- Task requirements
Take the lines below beginning at the line that has "TM gives Ti-site" and stopping after the line that has "r2SCAN predicts that Ti", and print them exactly as they are, with no other lines.

[Saved data entries]

rMS-RPBEl predicts that the (10-10) surface of La6RhCo2 (P-31m) (12.1 Å film) (remark: doubtful: it includes the strain energy of another functional's geometry) has a γ_surf of 0.88 J m-2.
PBEsol gives MoIr2Rh4Ga (No. 123) a bulk modulus B0 of 295 GPa.
r2SCAN predicts that C-site B (next to 2 Ta and 4 Ti) in TaTi3C4 (No. 221) (1 of 16 replaced) (remark: doubtful) has a substitution energy E_sub of 0.78 eV.
MACE-MPA-0 (machine-learned potential) gives ZrNb3Fe4P4 (No. 6) a Voigt–Reuss–Hill shear modulus of 122.3 GPa, a VRH-averaged elastic modulus E of 317.2 GPa, a highest zone-center phonon frequency of the computed cell of 408.7 cm^-1, an enthalpy of mixing ΔH_mix from the Pnma end members ZrFeP and NbFeP of 7.099 meV atom⁻¹, a νH of 0.296 and a longitudinal sound velocity vl (polycrystalline) of 7.473 km/s.
PBEsol predicts that the (10-10) surface of Sc2Au4ZnGa (No. 166) (6.6 Å thick film) has a DOS within ~0.2 eV of EF of 0.576 states/eV per atom.
BEEF-vdW gives Co-site Sn in full-Heusler FeCo2Ga (1 of 16 replaced) a DOS within ~0.4 eV of EF of 0.551 states/eV per atom, a spin polarization around the Fermi energy of -29.90 %, a total spin moment ms of the cell of 40.82 μB and a max. atomic spin moment ms of 2.821 μB.
PBEsol predicts that the (010) surface of Li3SbNi2O6 (No. 12) (8.9 Å thick film) has a γ_surf of 1.22 J m-2.
MACE-MPA-0 (machine-learned potential) predicts that a neutral Ca-on-Cu antisite in CaMg2Cu2 (No. 139) (25-atom supercell, referenced to the pure elements) has an E_form of 1.47 eV.
HSE06 predicts that Cd6S5Se (No. 21) has a ΔEf of -0.78 eV per atom.
TM gives Ti-site Pb (site 2 of 2) in ordered Hf0.25Zr0.25Ti0.5N (No. 99) (1 of 8 replaced) a DOS within ~0.4 eV of EF of 0.359 states/eV per atom.
HSE06 predicts that TaTi4Nb4 (No. 42) has a volume per atom of 17.5 A^3/atom.
PBEsol gives the (11-20) surface of wurtzite cadmium(II) oxide (No. 186) (5.4 Å thick film) an EA of 4.97 eV.
r2SCAN predicts that Sc-site Ti in Li2ScMnS4 (No. 10) (1 of 4 replaced) has a lattice constant a of 6.193 Å, a cell length b of 3.632 Å, a length of lattice vector c of 6.367 Å, an average bond length at the dopant site (6 nearest neighbors) of 2.448 Å and a lattice volume change on a per-atom basis of -0.605 %.
rMS-RPBEl predicts that the (100) surface of W2IrRh (No. 139) (5.8 Å thick film) has a calculated electronic band gap of 0.00 eV.
r2SCAN+D3(BJ) gives Ti2PdS6 (No. 2) a ΔEf of -1.08 eV per atom.
PBEsol predicts that Zr substituting for Ca in Ca2Mg3Ir (P63/mmc) (1 in 12) has a substitution energy E_sub of 0.18 eV.
r2SCAN predicts that Hf substituting for V (site 1 of 2) in VTaNbC3 (P3m1) (16.7% Hf) has a DOS within ~0.4 eV of EF of 0.404 states/eV per atom.
r2SCAN predicts that Ti substituting for Sc (site 2 of 3) in Sc3InN4 (Pmmn) (1 in 12) has a lattice constant a of 3.202 Å, a cell length b of 4.515 Å, a length of lattice vector c of 12.80 Å, an average bond length at the dopant site (6 nearest neighbors) of 2.173 Å and a lattice volume change on a per-atom basis of -1.075 %.
r2SCAN+SOC predicts that the (100) surface of yttrium tantalate (No. 31) (10.6 Å thick film) (remark: doubtful: the cells may differ in a second way, such as a distortion that only some of them made, so their differences needn't come from the stated change) has an ionisation energy of 5.95 eV.
HSE06 gives Ga substituting for Ge in BaAg2Ge2 (I4/mmm) (10% Ga) a DOS within ~0.4 eV of EF of 0.324 states/eV per atom.
rVV10 gives a neutral Mo-on-Ti antisite (6-fold site) in ordered TiMoS3.5Te0.5 (No. 156) (supercell size: 36 atoms) (remark: doubtful: the cell isn't fully relaxed) a DOS within ~0.4 eV of EF of 0.413 states/eV per atom, a spin polarization around the Fermi energy of 11.96 %, a total spin moment ms of the cell of 2.125 μB and a max. atomic spin moment ms of 0.307 μB.
r2SCAN gives Ta2RuCo5 (No. 65) a DOS within ~0.4 eV of EF of 0.916 states/eV per atom, a Voigt–Reuss–Hill shear modulus of 144.7 GPa, a VRH-averaged elastic modulus E of 369.2 GPa, a νH of 0.276, a longitudinal sound velocity vl (polycrystalline) of 6.018 km/s and a vt (polycrystal) of 3.350 km/s.
PET-MAD-S 1.6 (machine-learned potential) gives MgHg2Se3 (No. 8) a bulk modulus B0 of 46 GPa.
PBEsol predicts that Pb3ZnSTeSe2 (No. 38) has a volume per atom of 27.9 A^3/atom.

{"formula": "Sr2O(CN2)", "sg": "Ibam", "xc": "BSE on r2SCAN", "carbon K-edge XANES linear dichroic signal [Mb]": 19.00, "BSE depth of the lowest-energy C K-edge XAS peak below the CBM [eV]": 3.2}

DFT results

Fe₂ScV in #123, (110) facet, film 6.2 angstroms in thickness by WC (remark: doubtful) → magnetization M 0.39 μB/atom
chromous bromide in #136, (001) facet, film 3.7 angstroms in thickness by r2SCAN+rVV10 → magnetization M 1.33 μB/atom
Simulation summary

## monoclinic C16H12CoN6S2 (201) [C2/c], outermost layer H, subsurface S (out of C2HNS), H (out of C2HNS), C (out of CH), C2H, H (out of CHN), half a plane of H2N2, CN (out of CHN), C, H (out of CH), C, H, C2NS (out of C2HNS), Co, C2HN (out of C2HNS) and C, from the bulk band edges
HSE results
ionization potential (IP): 5.91 eV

KGaTe2 (C2/c) by r2SCAN+rVV10 => avg. Bader vol. (K) 23.6 Å3, avg. Bader vol. (Ga) 17.5 Å3, avg. Bader vol. (Te) 49.6 Å3
Sc2InN (Cmcm, #63) by r2SCAN => magnitude of the N quadrupole coupling constant 0.100 MHz, highest zero-field quadrupole resonance frequency of the N nuclei 0.079 MHz
C7H9ClN4O2 (P-1, #2) by r2SCAN+rVV10 => m*_DOS (electrons) 9.7 m₀, effective density of states in the conduction band at 300 K 7.6e+20 cm⁻³, spacing of the two lowest CBs 0.01 eV, hole effective mass 12 m₀, DOS effective mass m*_DOS (holes) 9.1 m₀, effective density of states in the valence band at 300 K 6.9e+20 cm⁻³
C6H26As2Mn3N8S6 (P-1, #2) by r2SCAN+rVV10 => arsenic 4p occupation number per atom 2.4, occupied As 4p band centre relative to the VBM -4.21 eV, nitrogen 2p occupation number per atom 3.8, occupied N 2p band centre relative to the VBM -7.06 eV, hydrogen 1s occupation number per atom 0.5, occupied H 1s band centre relative to the VBM -7.38 eV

- Task result
TM gives Ti-site Pb (site 2 of 2) in ordered Hf0.25Zr0.25Ti0.5N (No. 99) (1 of 8 replaced) a DOS within ~0.4 eV of EF of 0.359 states/eV per atom.
HSE06 predicts that TaTi4Nb4 (No. 42) has a volume per atom of 17.5 A^3/atom.
PBEsol gives the (11-20) surface of wurtzite cadmium(II) oxide (No. 186) (5.4 Å thick film) an EA of 4.97 eV.
r2SCAN predicts that Sc-site Ti in Li2ScMnS4 (No. 10) (1 of 4 replaced) has a lattice constant a of 6.193 Å, a cell length b of 3.632 Å, a length of lattice vector c of 6.367 Å, an average bond length at the dopant site (6 nearest neighbors) of 2.448 Å and a lattice volume change on a per-atom basis of -0.605 %.
rMS-RPBEl predicts that the (100) surface of W2IrRh (No. 139) (5.8 Å thick film) has a calculated electronic band gap of 0.00 eV.
r2SCAN+D3(BJ) gives Ti2PdS6 (No. 2) a ΔEf of -1.08 eV per atom.
PBEsol predicts that Zr substituting for Ca in Ca2Mg3Ir (P63/mmc) (1 in 12) has a substitution energy E_sub of 0.18 eV.
r2SCAN predicts that Hf substituting for V (site 1 of 2) in VTaNbC3 (P3m1) (16.7% Hf) has a DOS within ~0.4 eV of EF of 0.404 states/eV per atom.
r2SCAN predicts that Ti substituting for Sc (site 2 of 3) in Sc3InN4 (Pmmn) (1 in 12) has a lattice constant a of 3.202 Å, a cell length b of 4.515 Å, a length of lattice vector c of 12.80 Å, an average bond length at the dopant site (6 nearest neighbors) of 2.173 Å and a lattice volume change on a per-atom basis of -1.075 %.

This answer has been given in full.